*Required action:* Print the lines that run from the line with "site in alpha-GaN." to the line with "Answer: complex binding energy (neutral", keeping both end lines, exactly as they appear in the entries below, and nothing else.
....
Estimated by a model fitted to DFT

Q: What does ML-predicted DFT-r2SCAN give for vacancy-assisted diffusion of substitutional barium on zirconium sites in tetragonal ZrO2 (-6 charge state)?
A: The migration barrier is 3.16 eV.

Q: What does estimated DFT-HSE06 give for the complex formed by an interstitial chlorine atom and a substitutional scandium impurity at the silicon site in 3C-SiC [F-43m, No. 216]?
A: The complex binding energy (Sc_Si[−] + Cl_i[+] → (Sc_Si-Cl_i)[0], positive means attraction) is 1.22 eV.

Q: What does ML-predicted DFT-HSE06 give for B on Hf's site next to Sc on Hf's site in monoclinic HfO2 [P21/c]?
A: The complex binding energy (Fermi level at the host's own trapped hole's level, positive means attraction) is 0.79 eV.

Q: What does ML-DFT-HSE06 give for the complex formed by a substitutional scandium impurity at the boron site and a substitutional antimony impurity at the boron site in hexagonal BN (remark: shallow levels aren't counted)?
A: The acceptor level (−/0) above Ev is 4.63 eV.

Task: estimate the surrogate DFT-HSE06 result for the complex formed by an interstitial chlorine atom and silver at a substitutional site in diamond cubic Si (remark: shallow levels aren't counted).
Answer: acceptor level (−/0) above Ev 0.9 eV

Task: estimate the ML-DFT-HSE06 result for the complex formed by a substitutional tantalum impurity at the gallium site and a substitutional phosphorus impurity at the nitrogen site in alpha-GaN.
Answer: complex binding energy (neutral defects, positive means attraction) 0.33 eV

Task: estimate the ML-DFT-HSE06 result for the complex formed by a substitutional calcium impurity at the aluminum site and a substitutional beryllium impurity at the aluminum site in sapphire (Al2O3).
Answer: complex binding energy (Fermi level in the middle of the gap, positive means attraction) -0.29 eV

Task: estimate the ML-predicted DFT-HSE06 result for the complex formed by a substitutional indium impurity at the zinc site and a substitutional germanium impurity at the zinc site in zinc-blende ZnS.
Answer: complex binding energy (Ge_Zn[2+] + In_Zn[+] → (Ge_Zn-In_Zn)[3+], positive means attraction) -0.74 eV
....
*Answer for the task:*
Task: estimate the ML-DFT-HSE06 result for the complex formed by a substitutional tantalum impurity at the gallium site and a substitutional phosphorus impurity at the nitrogen site in alpha-GaN.
Answer: complex binding energy (neutral defects, positive means attraction) 0.33 eV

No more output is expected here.